» WHAT YOU HAVE TO DO
Below are some records; write them all out again exactly.
━━━
| Compound | Space group | Case | Functional | Remark | Result |
|---|---|---|---|---|---|
| rhombohedral ordered Mg₀.₅Cd₀.₅Se (011̄8) | R3m, #160 | - | ML-DFT (r2SCAN) | - | surface energy σ 0.47 J m⁻² |
| trigonal SrPb₂O₃ | P3̄m1, #164 | - | ML-r²SCAN+U | - | shear modulus 18.5 GPa |
| Cd₂SiTe₄ | I4̄2m | substitutional gold on the tellurium site | ML-hybrid DFT (HSE06) | further charges may be stable | donor level (1+/0) above Ev 0.81 eV |
| cubic PtSi₂₆C₂₇ (211) | F4̄3m, #216 | - | ML-DFT (r2SCAN) | - | surface energy σ 3.31 J m⁻² |
| BaZnO₂(011̄2)/GaP(110) heterostructure | - | - | ML-r²SCAN+rVV10 with HSE06 band edges | - | valence-band offset (BaZnO₂ minus GaP) -1.79 eV |
| tetragonal La₂₇Ga₆Ag₂ | I4/mmm, #139 | - | ML-DFT (r2SCAN) | - | bulk modulus B0 33.7 GPa |
| LiF(110) (rock salt type)–Au(001) interface | - | - | ML-r²SCAN+rVV10 | this method failed a lab check | interfacial work of separation 0.51 J m⁻² |
| Ti₅Si₄(100) on top of InGaO₃(101̄0) | - | - | ML-r²SCAN+rVV10 | this method failed a lab check | interfacial work of separation 2.65 J m⁻² |
| rhombohedral Ba₂La₂Te₃ | R3̄m, #166 | - | ML-r²SCAN+rVV10 | - | heat of formation -1.63 eV per atom |
| BiAlF6 | R-3 | at 300 K | ML-DFT (r2SCAN) | - | lattice thermal conductivity κl in the absence of isotopic disorder 2.44 W/m-K |
| triclinic Li₄Mg₃SiTe₃ | P1̄, #2 | vacancy on the tellurium sublattice (V_{Te}), growth conditions giving the lowest defect formation energy | ML-r²SCAN+rVV10 with HSE06 band edges | further charges may be stable | midgap formation energy 1.50 eV |
| glassy Si-Zn-O (cation ratio Si:Zn = 81:19) | - | - | ML-DFT (r2SCAN) | a learned potential made the glass | static relative permittivity 4.80 |
| sodalite-type Li₄Al₃Ge₃O₁₂Br | - | T/K = 300 | ML-DFT (r2SCAN) | - | lattice thermal conductivity κl in the absence of isotopic disorder 7.5 W/m-K |
| CaF₂(110) on top of Lu₂O₃(110) | - | - | ML-r²SCAN+rVV10 | this method failed a lab check | interfacial work of separation 2.04 J m⁻² |
| Au(111)/Sr₂TiO₄(001) Schottky contact | - | - | ML-r²SCAN+rVV10 with HSE06 band edges | this method failed a lab check | n-SBH 1.82 eV |
| monoclinic Cs₂AgVTe₄ | C2/c, #15 | - | ML-r²SCAN+rVV10 | without LO-TO splitting | maximum zone-center phonon frequency (no LO-TO splitting) 291 cm-1 |
| monoclinic KMgZrF₇ | P2₁/c, #14 | - | ML-DFT (r2SCAN) | - | bulk modulus B0 46.5 GPa |
| glassy Si₂₅.₂Al₈.₄Ca₄.₆O₅₀N₁₁.₇ | - | - | ML-DFT (r2SCAN) | a learned potential made the glass | static relative permittivity 6.71 |
| K4RbCl5 | I4/m | - | ML-hybrid DFT (HSE06) | - | predicted bandgap 6.56 eV |
| rhombohedral LiMgCo₄Ti₆O₁₆ | R3m, #160 | - | ML-DFT (r2SCAN) | - | heat of formation -2.63 eV per atom |
| glassy Hf₃₁Al₅.₁Si₃.₁O₃₀.₄N₃₀.₄ | - | - | ML-r²SCAN+rVV10 | a learned potential made the glass | formation energy E_f -2.58 eV per atom |
| Mo5C2 | C2/c | (100) surface | an ML model of the study of adsorption in HSE06 (starting from r²SCAN's structures) | - | hydrogen adsorption energy calculated with the HSE06 hybrid functional -0.74 eV |
| glassy B-Al (49 at.% Al, balance B) | - | - | ML-DFT (r2SCAN) | a learned potential made the glass | mass density (ρ) 3.88 g/cm3 |
| Sr₂Ta₂O₇(010)/BiO₂(100) heterostructure | - | - | ML-r²SCAN+rVV10 with HSE06 band edges | - | valence-band offset (Sr₂Ta₂O₇ minus BiO₂) -0.50 eV |
| rhombohedral GdIn₃₁O₄₈ | R3̄, #148 | - | ML-DFT (r2SCAN) | - | bulk modulus B0 170 GPa |
| CsRb3YbI6 | R-3c | (0001) surface | ML-r²SCAN+rVV10 | - | IP 2.38 eV |
| Cs₂S₃(110) on top of BaSnO₃(100) | - | - | ML-r²SCAN+rVV10 | this method failed a lab check | interfacial work of separation 0.62 J m⁻² |
| largely disordered NiCa gate on a-ZrO₂, with 7 interfacial O atoms per nm² | - | - | ML-DFT (r2SCAN) | a learned potential made the glass | unrelaxed work of separation 3.33 J m⁻² |
| glassy Se-As-Ga (29 at.% As and 14 at.% Ga, balance Se) | - | - | ML-r²SCAN+D3 | a learned potential made the glass | energy of formation -0.21 eV per atom |
| triclinic NbBi₂H₄Cl₁₆ | P1̄, #2 | - | ML-r²SCAN+rVV10 | without LO-TO splitting | maximum zone-center phonon frequency (no LO-TO splitting) 2132 cm-1 |
| C10H8Hf4O3S | P21 | - | ML-r²SCAN+rVV10 | - | heat of formation -0.81 eV per atom |
| orthorhombic Ba₆Ga₅ (121) | Immm, #71 | - | ML-DFT (r2SCAN) | - | work function φ 2.29 eV |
━━━
» ANSWER BELOW
| Compound | Space group | Case | Functional | Remark | Result |
|---|---|---|---|---|---|
| rhombohedral ordered Mg₀.₅Cd₀.₅Se (011̄8) | R3m, #160 | - | ML-DFT (r2SCAN) | - | surface energy σ 0.47 J m⁻² |
| trigonal SrPb₂O₃ | P3̄m1, #164 | - | ML-r²SCAN+U | - | shear modulus 18.5 GPa |
| Cd₂SiTe₄ | I4̄2m | substitutional gold on the tellurium site | ML-hybrid DFT (HSE06) | further charges may be stable | donor level (1+/0) above Ev 0.81 eV |
| cubic PtSi₂₆C₂₇ (211) | F4̄3m, #216 | - | ML-DFT (r2SCAN) | - | surface energy σ 3.31 J m⁻² |
| BaZnO₂(011̄2)/GaP(110) heterostructure | - | - | ML-r²SCAN+rVV10 with HSE06 band edges | - | valence-band offset (BaZnO₂ minus GaP) -1.79 eV |
| tetragonal La₂₇Ga₆Ag₂ | I4/mmm, #139 | - | ML-DFT (r2SCAN) | - | bulk modulus B0 33.7 GPa |
| LiF(110) (rock salt type)–Au(001) interface | - | - | ML-r²SCAN+rVV10 | this method failed a lab check | interfacial work of separation 0.51 J m⁻² |
| Ti₅Si₄(100) on top of InGaO₃(101̄0) | - | - | ML-r²SCAN+rVV10 | this method failed a lab check | interfacial work of separation 2.65 J m⁻² |
| rhombohedral Ba₂La₂Te₃ | R3̄m, #166 | - | ML-r²SCAN+rVV10 | - | heat of formation -1.63 eV per atom |
| BiAlF6 | R-3 | at 300 K | ML-DFT (r2SCAN) | - | lattice thermal conductivity κl in the absence of isotopic disorder 2.44 W/m-K |
| triclinic Li₄Mg₃SiTe₃ | P1̄, #2 | vacancy on the tellurium sublattice (V_{Te}), growth conditions giving the lowest defect formation energy | ML-r²SCAN+rVV10 with HSE06 band edges | further charges may be stable | midgap formation energy 1.50 eV |
| glassy Si-Zn-O (cation ratio Si:Zn = 81:19) | - | - | ML-DFT (r2SCAN) | a learned potential made the glass | static relative permittivity 4.80 |
| sodalite-type Li₄Al₃Ge₃O₁₂Br | - | T/K = 300 | ML-DFT (r2SCAN) | - | lattice thermal conductivity κl in the absence of isotopic disorder 7.5 W/m-K |
| CaF₂(110) on top of Lu₂O₃(110) | - | - | ML-r²SCAN+rVV10 | this method failed a lab check | interfacial work of separation 2.04 J m⁻² |
| Au(111)/Sr₂TiO₄(001) Schottky contact | - | - | ML-r²SCAN+rVV10 with HSE06 band edges | this method failed a lab check | n-SBH 1.82 eV |
| monoclinic Cs₂AgVTe₄ | C2/c, #15 | - | ML-r²SCAN+rVV10 | without LO-TO splitting | maximum zone-center phonon frequency (no LO-TO splitting) 291 cm-1 |
| monoclinic KMgZrF₇ | P2₁/c, #14 | - | ML-DFT (r2SCAN) | - | bulk modulus B0 46.5 GPa |
| glassy Si₂₅.₂Al₈.₄Ca₄.₆O₅₀N₁₁.₇ | - | - | ML-DFT (r2SCAN) | a learned potential made the glass | static relative permittivity 6.71 |
| K4RbCl5 | I4/m | - | ML-hybrid DFT (HSE06) | - | predicted bandgap 6.56 eV |
| rhombohedral LiMgCo₄Ti₆O₁₆ | R3m, #160 | - | ML-DFT (r2SCAN) | - | heat of formation -2.63 eV per atom |
| glassy Hf₃₁Al₅.₁Si₃.₁O₃₀.₄N₃₀.₄ | - | - | ML-r²SCAN+rVV10 | a learned potential made the glass | formation energy E_f -2.58 eV per atom |
| Mo5C2 | C2/c | (100) surface | an ML model of the study of adsorption in HSE06 (starting from r²SCAN's structures) | - | hydrogen adsorption energy calculated with the HSE06 hybrid functional -0.74 eV |
| glassy B-Al (49 at.% Al, balance B) | - | - | ML-DFT (r2SCAN) | a learned potential made the glass | mass density (ρ) 3.88 g/cm3 |
| Sr₂Ta₂O₇(010)/BiO₂(100) heterostructure | - | - | ML-r²SCAN+rVV10 with HSE06 band edges | - | valence-band offset (Sr₂Ta₂O₇ minus BiO₂) -0.50 eV |
| rhombohedral GdIn₃₁O₄₈ | R3̄, #148 | - | ML-DFT (r2SCAN) | - | bulk modulus B0 170 GPa |
| CsRb3YbI6 | R-3c | (0001) surface | ML-r²SCAN+rVV10 | - | IP 2.38 eV |
| Cs₂S₃(110) on top of BaSnO₃(100) | - | - | ML-r²SCAN+rVV10 | this method failed a lab check | interfacial work of separation 0.62 J m⁻² |
| largely disordered NiCa gate on a-ZrO₂, with 7 interfacial O atoms per nm² | - | - | ML-DFT (r2SCAN) | a learned potential made the glass | unrelaxed work of separation 3.33 J m⁻² |
| glassy Se-As-Ga (29 at.% As and 14 at.% Ga, balance Se) | - | - | ML-r²SCAN+D3 | a learned potential made the glass | energy of formation -0.21 eV per atom |
| triclinic NbBi₂H₄Cl₁₆ | P1̄, #2 | - | ML-r²SCAN+rVV10 | without LO-TO splitting | maximum zone-center phonon frequency (no LO-TO splitting) 2132 cm-1 |
| C10H8Hf4O3S | P21 | - | ML-r²SCAN+rVV10 | - | heat of formation -0.81 eV per atom |
| orthorhombic Ba₆Ga₅ (121) | Immm, #71 | - | ML-DFT (r2SCAN) | - | work function φ 2.29 eV |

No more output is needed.